Please give back, word for word, only the lines starting at the one containing "CsCdAsSe3 & P21/c" and ending at the one containing "2.02 angstrom \\" within the material below.

Segment Start: SOURCE DATA

Computed values

compound & space group & system & functional & remark & result \\
\hline
Cu6As4S9 & P1 & F on S's site, site 1a at 0.25 0.49 1.01 & DFT-HSE06 & further charges may be stable & (1-/0) level relative to the valence band maximum 0.37 eV; (1-/0) level's depth below the conduction band minimum 0.74 eV \\
CsCdAsSe3 & P21/c & interstitial H & DFT-HSE06 & further charges may be stable & (1-/1+) level relative to the valence band maximum 1.65 eV; (1-/1+) level's depth below the conduction band minimum 1.18 eV \\
kesterite Ag2ZnGeS4 & I-4 & Sb_Ge, at the chemical potential limit most favorable to the defect & r²SCAN with HSE06 band edges & - & formation energy at the VBM for charge state +1 -0.24 eV; formation energy at the VBM for charge state 0 1.00 eV; formation energy at the VBM for charge state -1 2.56 eV \\
cubic NiCoCr$_{4}$S$_{8}$ & F$\bar{4}$3m & (100) face, Cr$_{2}$S$_{4}$-terminated, with Co, Cr$_{2}$S$_{4}$ and Ni beneath, from the bulk band edges & DFT-r2SCAN & - & E$_{vac}$ − E$_{VBM}$ 6.0 eV \\
orthorhombic La$_{2}$Al$_{3}$Ge$_{4}$ & Cmce & (010) face, Ge-terminated, with Al beneath and, on the other side, La-terminated, with Ge beneath & DFT-r2SCAN & - & averaged surface energy E$_{surf}$ 1.05 J/m²; directionally averaged mean tensile surface stress f 1.8 N/m \\
zircon-type hafnium orthosilicate & - & $\mathrm{Ti_{i}}$ diffusion, q = +4 & DFT-r2SCAN & r2SCAN's barrier changed by +0.55 eV from the smaller supercell to the larger, so it may not be converged in the cell's size & migration energy barrier along the [0 0 1] direction 1.17 eV; activation barrier for 3D migration (upper bound) 1.94 eV \\
rhombohedral ZnPtF$_{6}$ & R$\bar{3}$ & - & DFT-r2SCAN & - & distance between the nearest platinum and fluorine atoms 1.95 angstrom; distance between the nearest zinc and fluorine atoms 2.02 angstrom \\
c-Zr3N4 & I-43d & N vacancy & DFT-HSE06 & further charges may be stable & (2+/3+) level relative to the valence band maximum 0.65 eV; (2+/3+) level's depth below the conduction band minimum 0.92 eV; (1+/2+) level relative to the valence band maximum 0.88 eV; (1+/2+) level's depth below the conduction band minimum 0.68 eV; (0/1+) level relative to the valence band maximum 1.56 eV; (0/1+) level's depth below the conduction band minimum 0.00 eV \\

Segment End: SOURCE DATA

**EXERCISE OUTPUT**.
CsCdAsSe3 & P21/c & interstitial H & DFT-HSE06 & further charges may be stable & (1-/1+) level relative to the valence band maximum 1.65 eV; (1-/1+) level's depth below the conduction band minimum 1.18 eV \\
kesterite Ag2ZnGeS4 & I-4 & Sb_Ge, at the chemical potential limit most favorable to the defect & r²SCAN with HSE06 band edges & - & formation energy at the VBM for charge state +1 -0.24 eV; formation energy at the VBM for charge state 0 1.00 eV; formation energy at the VBM for charge state -1 2.56 eV \\
cubic NiCoCr$_{4}$S$_{8}$ & F$\bar{4}$3m & (100) face, Cr$_{2}$S$_{4}$-terminated, with Co, Cr$_{2}$S$_{4}$ and Ni beneath, from the bulk band edges & DFT-r2SCAN & - & E$_{vac}$ − E$_{VBM}$ 6.0 eV \\
orthorhombic La$_{2}$Al$_{3}$Ge$_{4}$ & Cmce & (010) face, Ge-terminated, with Al beneath and, on the other side, La-terminated, with Ge beneath & DFT-r2SCAN & - & averaged surface energy E$_{surf}$ 1.05 J/m²; directionally averaged mean tensile surface stress f 1.8 N/m \\
zircon-type hafnium orthosilicate & - & $\mathrm{Ti_{i}}$ diffusion, q = +4 & DFT-r2SCAN & r2SCAN's barrier changed by +0.55 eV from the smaller supercell to the larger, so it may not be converged in the cell's size & migration energy barrier along the [0 0 1] direction 1.17 eV; activation barrier for 3D migration (upper bound) 1.94 eV \\
rhombohedral ZnPtF$_{6}$ & R$\bar{3}$ & - & DFT-r2SCAN & - & distance between the nearest platinum and fluorine atoms 1.95 angstrom; distance between the nearest zinc and fluorine atoms 2.02 angstrom \\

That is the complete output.